*Activity*
Check every line of the material for the word "free". Copy those that have it.

*Stored data*
r²SCAN+rVV10 predicts that a free-standing (101) film of 8 cation layers cut from polar orthorhombic (Pca21) HfO2 (polar axis c, with 1 × (NH2⁻ added on the positive face and H⁺ added on the negative face) per 36 Å² cell) (remark: not checked against measurements) has a polar displacement at the film center normalized to the bulk value (along the bulk polar direction) of 109 %, a size of the in-plane polar shift between the cation and anion sublattices in the middle of the film of 0.213 Å and a relative cation–anion displacement at the centre of the film (positive for cations shifted towards the positive surface) of 0.231 Å.
r²SCAN+rVV10 gives a vacuum-separated Hf0.5Zr0.5O2 (011) slab containing 6 cation planes and constructed from the non-centrosymmetric orthorhombic structure (space group Pca2_1) (1 × (F⁻ adsorbate on the positive side, substitutional F at an O site on the negative side) per 37 Å² cell, Hf and Zr occupying alternate planes, polar along c) (remark: not checked against measurements) a polar displacement at the film center normalized to the bulk value (along the bulk polar direction) of 107 %, a size of the in-plane polar shift between the cation and anion sublattices in the middle of the film of 0.222 Å and a relative cation–anion displacement at the centre of the film (positive for cations shifted towards the positive surface) of 0.218 Å.
r²SCAN+rVV10 gives a free-standing (111) film of 2 cation layers cut from polar orthorhombic (Pca21) ZrO2 (polar axis c, with 1 × (OH⁻ added on the positive face and H⁺ added on the negative face) per 46 Å² cell) (remark: not checked against measurements) a polar displacement at the film center normalized to the bulk value (along the bulk polar direction) of 103 %, a size of the in-plane polar shift between the cation and anion sublattices in the middle of the film of 0.230 Å and a relative cation–anion displacement at the centre of the film (positive for cations shifted towards the positive surface) of 0.191 Å.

*Solved exercise*
r²SCAN+rVV10 predicts that a free-standing (101) film of 8 cation layers cut from polar orthorhombic (Pca21) HfO2 (polar axis c, with 1 × (NH2⁻ added on the positive face and H⁺ added on the negative face) per 36 Å² cell) (remark: not checked against measurements) has a polar displacement at the film center normalized to the bulk value (along the bulk polar direction) of 109 %, a size of the in-plane polar shift between the cation and anion sublattices in the middle of the film of 0.213 Å and a relative cation–anion displacement at the centre of the film (positive for cations shifted towards the positive surface) of 0.231 Å.
r²SCAN+rVV10 gives a free-standing (111) film of 2 cation layers cut from polar orthorhombic (Pca21) ZrO2 (polar axis c, with 1 × (OH⁻ added on the positive face and H⁺ added on the negative face) per 46 Å² cell) (remark: not checked against measurements) a polar displacement at the film center normalized to the bulk value (along the bulk polar direction) of 103 %, a size of the in-plane polar shift between the cation and anion sublattices in the middle of the film of 0.230 Å and a relative cation–anion displacement at the centre of the film (positive for cations shifted towards the positive surface) of 0.191 Å.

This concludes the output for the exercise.